TASK DETAILS = Only the lines below starting at the one containing "According to ML-DFT (r2SCAN), ZnTeO4" and ending at the one containing "According to ML-DFT (r2SCAN), the" belong in the answer, each copied exactly.

(Stored data)
{"compound": "Nb4RuCu2", "space_group": "R-3m", "method": "ML-r2SCAN meta-GGA", "lowest plasma frequency ωp [eV]": 3.7}
{"compound": "ZnGe2Al2", "space_group": "C2/c", "method": "ML-r2SCAN meta-GGA", "lowest plasma frequency ωp [eV]": 2.3}
{"compound": "Sc9NiAg6As9Pt2", "space_group": "P-42m", "method": "ML-r2SCAN meta-GGA", "lowest plasma frequency ωp [eV]": 0.9}
{"compound": "LuNbGe", "space_group": "P4/nmm", "method": "ML-r2SCAN meta-GGA", "lowest plasma frequency ωp [eV]": 2.5}
{"compound": "Ti2FeZn9", "space_group": "Pm", "method": "ML-r2SCAN meta-GGA", "lowest plasma frequency ωp [eV]": 2.1}
{"compound": "Ba2Ag2Cu15", "space_group": "R-3m", "method": "ML-r2SCAN meta-GGA", "lowest plasma frequency ωp [eV]": 3.6}
{"compound": "Y2AlInCo2CN", "space_group": "P4mm", "method": "ML-r2SCAN meta-GGA", "lowest plasma frequency ωp [eV]": 1.7}
{"compound": "Cu14GaSn", "space_group": "Amm2", "method": "ML-r2SCAN meta-GGA", "lowest plasma frequency ωp [eV]": 6.1}
{"compound": "Y5P4Ge", "space_group": "Immm", "method": "ML-r2SCAN meta-GGA", "lowest plasma frequency ωp [eV]": 2.1}
{"compound": "LiAg3Hg2Br2", "space_group": "Pm", "method": "ML-r²SCAN+rVV10", "lowest plasma frequency ωp [eV]": 0.7}
{"compound": "VTaB2", "space_group": "P4/mmm", "method": "ML-r2SCAN meta-GGA", "lowest plasma frequency ωp [eV]": 4.1}
{"compound": "Pt9GaSn2", "space_group": "Pbam", "method": "ML-r2SCAN meta-GGA", "lowest plasma frequency ωp [eV]": 2.0}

crystal  functional  remark  predicted optical band gap (Tauc) [eV]
glassy Te–Zr–Zn–Hf–O (24.5 at.% Te, 4.1 at.% Zr, 3.4 at.% Zn, 2.4 at.% Hf and 65.5 at.% O)  ML-r2SCAN with HSE06's shift  a learned potential made the glass; this method failed a lab check  3.71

Cu2MoAl (space group P-6, #174) was studied in ML-r²SCAN, where its enthalpy of formation equals -0.05 eV per atom.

According to ML-r²SCAN+rVV10, amorphous Si75B25 oxynitride with 37% N (remark: a learned potential made the glass) has a Young modulus of 108 GPa.

According to ML-DFT (r2SCAN), a dilute Ge dopant in magnesium (P63/mmc, #194) has a heat of solution with respect to the pure elemental solute of -0.2 eV.

According to ML-HSE06 + spin-orbit coupling, the Ga0.875In0.125N/Ga0.125Al0.875N heterojunction grown on AlN(10−10) (remark: this method failed a lab check) has a valence band offset E_v(first layer) − E_v(second layer) of 1.0 eV.

At the ML-r²SCAN+rVV10 with HSE06 band edges level, a film of Si2N2O(110) on RbTmS2(10-14) (remark: 4f levels left out) shows a valence band offset E_v(film) − E_v(substrate) of -1.0 eV.

According to ML-hybrid DFT (HSE06), Ca3Pb2O7 (Fmm2, #42) has a formation energy of -1.9 eV atom⁻¹.

According to ML-DFT (r2SCAN), ZnTeO4 (C2/c) (temperature: 300) has an average lattice thermal conductivity κ_L at 300 K without isotope scattering (Boltzmann transport equation, r2SCAN) of 6 W m-1 K-1.

At the ML-DFT (r2SCAN) level, a VSi2/GaN(000-1) Schottky junction shows an interfacial energy per unit area (γ_int) of 1.9 J/m^2.

According to ML-r²SCAN+rVV10, GaRhSe3 (Pm, #6) (at a temperature of 300 K) has a monoisotopic lattice thermal conductivity of 15 W m-1 K-1.

According to ML-DFT (r2SCAN), the (101) surface of CoPd2ZrO6 (P2/m) has a surface energy of 1.2 J/m^2.

At the ML-r²SCAN+rVV10 with HSE06 band edges level, monoclinic MoTe2(001)/ZnO(11-20) (remark: this method failed a lab check) shows an n-type barrier height of 0.8 eV.

At the ML-DFT (r2SCAN) level, the (001) surface of V5Ta3 (P4/mmm) shows a WF of 3.7 eV.

At the ML-DFT (r2SCAN) level, a V6Rh5Pd(111) slab (P2/m, #10) shows a WF of 4.3 eV.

Neural-network predictions for materials that may not exist (not calculations).

monoclinic Cs2Li2PuS4 in C2/m by ML-hybrid DFT (HSE06) → estimated E_gap 1.80 eV
monoclinic YMnInO5 in Cm by ML-hybrid DFT (HSE06) → estimated E_gap 3.11 eV
Cs8In2O7 in P21/c by ML-hybrid DFT (HSE06) → estimated E_gap 3.23 eV
rhombohedral Rb2Sn(TeO4)2 in R-3m by ML-hybrid DFT (HSE06) → estimated E_gap 3.25 eV
tetragonal Ag2HfCl6 in P42/mnm by ML-hybrid DFT (HSE06) → estimated E_gap 3.95 eV
C14H12N2O5S in P21/m by ML-hybrid DFT (HSE06) → estimated E_gap 3.18 eV
tetragonal FeZn3Si2 in P4/mmm by ML-hybrid DFT (HSE06) → estimated E_gap 0.00 eV
rhombohedral Cu2HgYSe4 in R-3m by ML-hybrid DFT (HSE06) → estimated E_gap 0.00 eV
monoclinic Sc8AlTl8In7O16 in Pc by ML-hybrid DFT (HSE06) → estimated E_gap 0.00 eV
hexagonal Ti7Bi2 in P-62m by ML-hybrid DFT (HSE06) → estimated E_gap 0.00 eV
LiYSrCl6 in P-31c by ML-hybrid DFT (HSE06) → estimated E_gap 6.65 eV
monoclinic Tm2Te4S11 in C2/c by ML-hybrid DFT (HSE06) (remark: 4f levels left out) → estimated E_gap 2.02 eV
hexagonal PrCuSn in P63mc by ML-hybrid DFT (HSE06) (remark: 4f levels left out) → estimated E_gap 0.00 eV
rhombohedral ThTaN3 in R3c by ML-hybrid DFT (HSE06) → estimated E_gap 2.61 eV
orthorhombic ScTaW2C4 in Pnnm by ML-hybrid DFT (HSE06) → estimated E_gap 0.00 eV
C9H10BrNO in Cc by ML-hybrid DFT (HSE06) → estimated E_gap 4.29 eV
InGe3Te in R-3m by ML-hybrid DFT (HSE06) → estimated E_gap 0.38 eV
monoclinic SrAuCl4 in P21/c by ML-hybrid DFT (HSE06) → estimated E_gap 1.74 eV
monoclinic Y7ScGe8Te24 in P21/m by ML-hybrid DFT (HSE06) → estimated E_gap 0.22 eV
CsInTe2 in C2/c by ML-hybrid DFT (HSE06) → estimated E_gap 2.27 eV
tetragonal AgMgNbO4 in P4122 by ML-hybrid DFT (HSE06) → estimated E_gap 3.77 eV
tetragonal AgMnSeF2 in P4/mmm by ML-hybrid DFT (HSE06) → estimated E_gap 0.00 eV
tetragonal Li8Mg2US12 in P42/nmc by ML-HSE06+D3 → estimated E_gap 1.90 eV
trigonal Sc2O2Se in P-3m1 by ML-hybrid DFT (HSE06) → estimated E_gap 2.10 eV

Surrogate-model predictions for possibly hypothetical materials (not first-principles results).

[ML-DFT-r2SCAN] Rh3Ga2In in No. 123: elastic stiffness C66 = 80.0 GPa
[ML-DFT-r2SCAN] NaCrSeF2 in No. 123: elastic stiffness C66 = 41.9 GPa
[ML-DFT-r2SCAN] Ti3GeO2 in Fddd: elastic stiffness C66 = 89.4 GPa
[ML-DFT-r2SCAN] Hf6AuGa5 in No. 65: elastic stiffness C66 = 44.6 GPa
[ML-DFT-r2SCAN] B4Si2H in No. 65: elastic stiffness C66 = 84.7 GPa
[ML-DFT-r2SCAN] As3TeO9 in No. 9: elastic stiffness C66 = 16.7 GPa
[ML-DFT-r2SCAN] Y5Co4Pd in No. 123: elastic stiffness C66 = 44.7 GPa
[ML-DFT-r2SCAN] LaRhPdSbAs in No. 129: elastic stiffness C66 = 38.7 GPa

| Crystal | Symmetry | Functional | Universal anisotropic index |
|---|---|---|---|
| Tb(OH)2Br | Pnma | ML-r2SCAN | 0.76 |
| Ag2ZnSnTe3S | Cm | ML-r2SCAN+rVV10 | 1.12 |
| SrMg4Ga2 | Cmmm | ML-r2SCAN | 0.62 |
| Mg4OF6 | P6_3mc | ML-r2SCAN | 0.111 |
| HfSi3Ir8OsRh | C2 | ML-r2SCAN | 0.241 |
| Zn3MoO6 | R-3 | ML-r2SCAN | 0.54 |
| Al3F11 | C2/m | ML-r2SCAN | 3.3 |
| K6Se7 | P21/m | ML-r2SCAN+rVV10 | 0.33 |
| Rb4CaU2MnTe8 | Fmm2 | ML-r2SCAN | 0.59 |
| Mg3Nb2Al18 | Fd-3m | ML-r2SCAN | 0.062 |
| MgZnIn8S14 | P2_1 | ML-r2SCAN+rVV10 | 0.73 |
| CaCo2In5 | P-1 | ML-r2SCAN | 0.58 |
Approximate values from a learned model for possibly hypothetical materials (not first-principles results):

Formula & Theory & Remark & W$_{sep}$ [J m⁻²] \\
\hline
P-3m1 MgI2(0001) on Cc Ga2Se3(010) & ML-r²SCAN+rVV10 & this method failed a lab check & 0.18 \\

Au2 Ba1 Sb2 (space group P21/m, No. 11), Vac_Au (q = 0), Au-rich by ML-DFT (r2SCAN) -> E_f 0.46 eV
Values estimated by a neural network for possibly hypothetical materials (not first-principles results)

Crystal, Symmetry, Theory, Energy of formation [eV per atom]
Ga2Zr5N3, R-3m, ML-r2SCAN, -1.41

Estimates, from a fitted model

# ML-estimated band gap [eV]; ML-estimated shear modulus μ [gigapascals]; ML-estimated Debye θ [K]; ML-estimated thermal conductivity [W/m·K]
RbTlTiF6 [P-62m, no. 189] 4.4 15 221 0.85
AsP2H14C5N1.58O0.42F3 4.9 6.2 267 1.58
K3YbBr6 [P2_1/c, no. 14] 3.1 7.6 146 0.87
Rb3.25Cs0.75CdI6 3.9 5.3 100.0 0.343
IrCuSe2O7 [Cmcm, no. 63] 2.4 30 295 2.86
LiFe(CrS4)2 0.9 33 375 2.80
TeFeSe4 0.9 18 201 1.43
Al0.3Ga2.7In2N5 2.2 80 508 19.7
InK0.4Cu0.6S2 1.7 22 249 1.26
Bi1.5Sb0.5Te0.8Se2.2 0.25 20 177 0.74
MgHg2Se3 [Cc, no. 9] 1.0 15 164 0.76
Zr0.84Sc0.16O1.9009 5.2 90 578 2.46
Ba0.6Ca1.4I2O 4.8 12 162 1.16
Ba2HgN2 1.2 22 196 1.71
La0.9Y0.1H3 2.0 42 400 3.50
Rb0.92Cs0.08I3 1.6 4.0 91.3 0.368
HfN(100) [Fm3̄m] covered by IrO₂(101) [P4₂/mnm] was studied in ML-r²SCAN+rVV10, where its contact potential difference equals 3.11 eV.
Task: estimate the ML-DFT (r2SCAN) result for H1 La2 N1 Te1 (I-4m2, tetragonal).
Answer: band gap Eg neglecting spin-orbit coupling (r2SCAN) 1.3 eV

Q: What does ML-DFT (r2SCAN) give for F5 Rb1 Zr1 (Imma, orthorhombic)?
A: The band gap Eg neglecting spin-orbit coupling (r2SCAN) is 7.0 eV.

Task: estimate the ML-DFT (r2SCAN) result for B6 H4 N6 (P21/c, monoclinic).
Answer: band gap Eg neglecting spin-orbit coupling (r2SCAN) 4.5 eV

Task: estimate the ML-DFT (r2SCAN) result for Sr2AcLuO5 (I4/mcm).
Answer: band gap Eg neglecting spin-orbit coupling (r2SCAN) 3.6 eV

Task: estimate the ML-DFT (r2SCAN) result for K1 La1 S4 (C2/c, monoclinic).
Answer: band gap Eg neglecting spin-orbit coupling (r2SCAN) 1.9 eV

Q: What does ML-DFT (r2SCAN) give for O8 Pt1 Ru2 (P-1, triclinic)?
A: The band gap Eg neglecting spin-orbit coupling (r2SCAN) is 0.4 eV.

Q: What does ML-DFT (r2SCAN) give for Ba1 Ca1 O2 (R-3m, rhombohedral)?
A: The band gap Eg neglecting spin-orbit coupling (r2SCAN) is 2.8 eV.

Q: What does ML-DFT (r2SCAN) give for K1 Nb2 O12 Rb1 U2 (P-1, triclinic)?
A: The band gap Eg neglecting spin-orbit coupling (r2SCAN) is 2.3 eV.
Learned estimates of DFT results for known or invented materials (not first-principles results):

When Cd2Ti4O9F2 (C2/m, no. 12) is calculated with ML-r²SCAN, the hole mass is 4 m_e.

Machine-learning estimates for materials that may not exist (not calculations)

compound & method & remark & result \\
\hline
hexagonal BaAgP (10-10) on cubic Si (100) & ML-r2SCAN+rVV10 with HSE06 band edges & - & valence-band offset (film minus the substrate) 0.38 eV \\
a-Hf16.9Al16.1B9.3O28.8N28.8 & ML-r²SCAN & a learned potential made the glass & dielectric constant κ (static) 14.6 \\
Predictions of a model fitted to DFT for materials that may not exist (not calculations):

We ran ML-DFT (r2SCAN) on beryllium orthophosphate (P2<sub>1</sub>/c) and found that its B<sub>0</sub> is 87 GPa.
Values estimated by a neural network for possibly hypothetical materials (not calculations).

Formula & Space group & Case & Functional & Remark & Result \\
\hline
HfGe11S24 & R3m, No. 160 & - & ML-r²SCAN & - & predicted energy band gap 0.9 eV \\
Mn2Au(001) [I4/mmm] on a ZrTe5(010) [Cmcm] substrate & - & - & ML-r²SCAN+rVV10 & this method failed a lab check & work of separation W_sep 1.3 J m⁻² \\
AgAuNdGaTe4 & I-4 & Au vacancy & ML-r²SCAN+rVV10 with HSE06 band edges & further charges may be stable; 4f levels left out & (-/0) charge transition level above the VBM 0.0 eV \\
Ti2AlC/Ge(110) interface & - & - & ML-r²SCAN with HSE06 band edges & this method failed a lab check & electron barrier height 0.4 eV \\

Surrogate-model predictions for possibly hypothetical materials:

With ML-r2SCAN meta-GGA, we obtain for Hf2Bi2N (space group #139) an elastic shear modulus of 20.0 GPa. With ML-r2SCAN+rVV10, we obtain for Na2LiTaS4 (space group #160) an electron band mass of 1.19 mₑ. With ML-r2SCAN+rVV10, we obtain for Rb5ErBr8 (space group C2/m) (remark: 4f levels left out) an estimated band gap Eg of 4.86 eV. Calculations on YPaTe4 (space group #166) with ML-r2SCAN meta-GGA yield an E_f of -1.18 eV atom⁻¹. Calculations on Ti5Co4Ga (space group #123) with ML-r2SCAN meta-GGA yield an elastic shear modulus of 80 GPa. Calculations on TiAl(101) on Sc2Si2O7(111) (thortveitite structure) with ML-r2SCAN+rVV10 (remark: this method failed a lab check) yield a work of separation of 1.42 J/m2. With ML-r2SCAN with hybrid band edges, we obtain for a-Si0.5La0.5O1.27N0.32/GaN (remark: a learned potential made the glass; this method failed a lab check) a conduction band offset of Si0.5La0.5O1.27N0.32 with respect to GaN of 2.27 eV. Calculations on the (331) surface of Pd2ZrIn (space group Fm-3m) with ML-r2SCAN meta-GGA yield an electron work function of 4.26 eV. Calculations on LiThTl2 (space group Fm-3m) with ML-r2SCAN meta-GGA yield a bulk modulus B0 of 56 GPa. Calculations on Ag2HfTe3 (space group #12) with ML-r2SCAN meta-GGA yield a direction-averaged phonon thermal conductivity of the isotopically pure crystal at room temperature from the Boltzmann transport equation with r2SCAN of 0.82 W m-1 K-1. With ML-r2SCAN meta-GGA, we obtain for Na2ZnSn2S6 (space group Cc) a static εr of 8.3. With ML-r2SCAN meta-GGA, we obtain for SnV2O7 (space group #205) an E_f of -2.30 eV atom⁻¹.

{"compound": "R-3m Ba2NF(0001) on R-3 Zn2SiO4(21-31)", "method": "ML-r2SCAN+rVV10 with HSE06 band edges", "valence-band offset (Ba2NF minus Zn2SiO4) [eV]": 3.71}
{"compound": "rhombohedral RbLaS2(10-14)/PbFCl-type lanthanum fluorosulfide (001) junction", "method": "ML-r2SCAN+rVV10 with HSE06 band edges", "valence-band offset (RbLaS2 minus LaSF) [eV]": 0.43}
{"compound": "orthorhombic lanthanum gallate (001)/half-Heusler niobium iron antimonide (110) junction", "method": "ML-r2SCAN+rVV10 with HSE06 band edges", "valence-band offset (LaGaO3 minus NbFeSb) [eV]": -3.37}
{"compound": "cubic potassium chloride (100)/monoclinic bismuth vanadate (010) junction", "method": "ML-r2SCAN+rVV10 with HSE06 band edges", "valence-band offset (KCl minus BiVO4) [eV]": -0.46}
{"compound": "rhombohedral RbLaO2(0001)/antifluorite sodium telluride (111) junction", "method": "ML-r2SCAN+rVV10 with HSE06 band edges", "valence-band offset (RbLaO2 minus Na2Te) [eV]": 0.81}
{"compound": "hexagonal magnesium telluride (11-20)/tetragonal CZTSe(001) junction, fit 2", "method": "ML-r2SCAN+rVV10 with HSE06 band edges", "valence-band offset (MgTe minus Cu2ZnSnSe4) [eV]": -0.65}
{"compound": "I41/a CaMoO4(101) on Fd-3m MgAl2O4(100)", "method": "ML-r2SCAN+rVV10 with HSE06 band edges", "valence-band offset (CaMoO4 minus MgAl2O4) [eV]": -0.28}
{"compound": "Cm B4C(010) on P42/mnm SnO2(100)", "method": "ML-r2SCAN+rVV10 with HSE06 band edges", "valence-band offset (B4C minus SnO2) [eV]": 2.15}
{"compound": "orthorhombic CsCuO(010)/titanium dioxide (110) [P42/mnm] junction", "method": "ML-r2SCAN+rVV10 with HSE06 band edges", "valence-band offset (CsCuO minus TiO2) [eV]": 2.50}
{"compound": "rhombohedral indium monoselenide (0001)/trigonal GST(0001) junction", "method": "ML-r2SCAN+rVV10 with HSE06 band edges", "valence-band offset (InSe minus Ge2Sb2Te5) [eV]": -0.92}
{"compound": "orthorhombic beryllium silicon nitride (100)/tetragonal thorium oxytelluride (001) junction", "method": "ML-r2SCAN+rVV10 with HSE06 band edges", "valence-band offset (BeSiN2 minus ThOTe) [eV]": -1.74}
{"compound": "cubic rubidium sulfide (110)/tetragonal Ba3In2O6(001) junction", "method": "ML-r2SCAN+rVV10 with HSE06 band edges", "valence-band offset (Rb2S minus Ba3In2O6) [eV]": 0.62}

EXERCISE ANSWER =
According to ML-DFT (r2SCAN), ZnTeO4 (C2/c) (temperature: 300) has an average lattice thermal conductivity κ_L at 300 K without isotope scattering (Boltzmann transport equation, r2SCAN) of 6 W m-1 K-1.

At the ML-DFT (r2SCAN) level, a VSi2/GaN(000-1) Schottky junction shows an interfacial energy per unit area (γ_int) of 1.9 J/m^2.

According to ML-r²SCAN+rVV10, GaRhSe3 (Pm, #6) (at a temperature of 300 K) has a monoisotopic lattice thermal conductivity of 15 W m-1 K-1.

According to ML-DFT (r2SCAN), the (101) surface of CoPd2ZrO6 (P2/m) has a surface energy of 1.2 J/m^2.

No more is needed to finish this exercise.